### Exercise instructions:
Scan the listing below for the word "substitutional" and copy every line where it occurs.

### Excerpted records:
According to DFT (PBEsol), a neutral missing antimony atom in cubic Na3SbO3 in I-43m (calculated in a cell of 28 atoms) has a net spin magnetic moment per cell of 3 μB and a maximum spin magnetic moment on a single atom of 0.577 μB.
At the TPSS level, substitutional rubidium on the cesium site in cubic Cs2CuF6 in Fm-3m (x_Rb = 25%) shows a net spin magnetic moment per cell of 2 μB and a maximum spin magnetic moment on a single atom of 0.496 μB.
At the DFT (PBE) level, a neutral aluminum-on-phosphorus antisite defect (next to 3 Ga and 1 P) in rhombohedral GaAlP2 in R3m (calculated in a cell of 28 atoms) (remark: doubtful) shows a net spin magnetic moment per cell of 0.205 μB and a maximum spin magnetic moment on a single atom of 0.015 μB.
According to r²SCAN+D3(BJ)-ATM, a neutral missing magnesium atom in tetragonal MgGa2GeN4 in I-4 (calculated in a cell of 40 atoms) has a net spin magnetic moment per cell of 2 μB and a maximum spin magnetic moment on a single atom of 0.314 μB.
According to DFT (PBE), substitutional copper on the nickel site in zirconium nickel tin half-Heusler (x_Cu = 25%) (remark: doubtful) has a net spin magnetic moment per cell of 0.294 μB and a maximum spin magnetic moment on a single atom of 0.024 μB.
At the r2SCAN meta-GGA level, a neutral missing titanium atom (site 1 of 2) in trigonal BaSr2Ti3O9 in P-3m1 (calculated in a cell of 30 atoms) shows a net spin magnetic moment per cell of 4 μB and a maximum spin magnetic moment on a single atom of 0.569 μB.
According to DFT (PBEsol), substitutional boron on the carbon site in zinc-blende tin carbide (x_B = 25%) (remark: doubtful) has a net spin magnetic moment per cell of 0.312 μB and a maximum spin magnetic moment on a single atom of 0.078 μB.
At the AM05 level, substitutional gallium on the tin site in trigonal ZrSnS2Se2 in P3m1 (sublattice concentration 1/4) (remark: doubtful) shows a net spin magnetic moment per cell of 0.015 μB and a maximum spin magnetic moment on a single atom of 0.004 μB.
At the r2SCAN meta-GGA level, a neutral missing silicon atom in rutile-type silica (calculated in a cell of 48 atoms) (remark: doubtful) shows a net spin magnetic moment per cell of 3.926 μB.
According to r²SCAN+rVV10, substitutional chlorine on the oxygen site (site 1 of 5) in monoclinic Y2GeSiO7 in Cm (sublattice concentration 1/21) has a net spin magnetic moment per cell of 1 μB and a maximum spin magnetic moment on a single atom of 0.301 μB.
At the DFT (PBEsol) level, a neutral missing silicon atom in cubic Zr3SiO8 in P-43m (calculated in a cell of 48 atoms) shows a net spin magnetic moment per cell of 4.001 μB and a maximum spin magnetic moment on a single atom of 0.496 μB.
According to r2SCAN meta-GGA, neutral interstitial hydrogen in orthorhombic Rb2MnS2 in Ibam (calculated in a cell of 30 atoms) (remark: not the ground state) has a net spin magnetic moment per cell of 29 μB and a maximum spin magnetic moment on a single atom of 4.219 μB.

### Response to the task:
At the TPSS level, substitutional rubidium on the cesium site in cubic Cs2CuF6 in Fm-3m (x_Rb = 25%) shows a net spin magnetic moment per cell of 2 μB and a maximum spin magnetic moment on a single atom of 0.496 μB.
According to DFT (PBE), substitutional copper on the nickel site in zirconium nickel tin half-Heusler (x_Cu = 25%) (remark: doubtful) has a net spin magnetic moment per cell of 0.294 μB and a maximum spin magnetic moment on a single atom of 0.024 μB.
According to DFT (PBEsol), substitutional boron on the carbon site in zinc-blende tin carbide (x_B = 25%) (remark: doubtful) has a net spin magnetic moment per cell of 0.312 μB and a maximum spin magnetic moment on a single atom of 0.078 μB.
At the AM05 level, substitutional gallium on the tin site in trigonal ZrSnS2Se2 in P3m1 (sublattice concentration 1/4) (remark: doubtful) shows a net spin magnetic moment per cell of 0.015 μB and a maximum spin magnetic moment on a single atom of 0.004 μB.
According to r²SCAN+rVV10, substitutional chlorine on the oxygen site (site 1 of 5) in monoclinic Y2GeSiO7 in Cm (sublattice concentration 1/21) has a net spin magnetic moment per cell of 1 μB and a maximum spin magnetic moment on a single atom of 0.301 μB.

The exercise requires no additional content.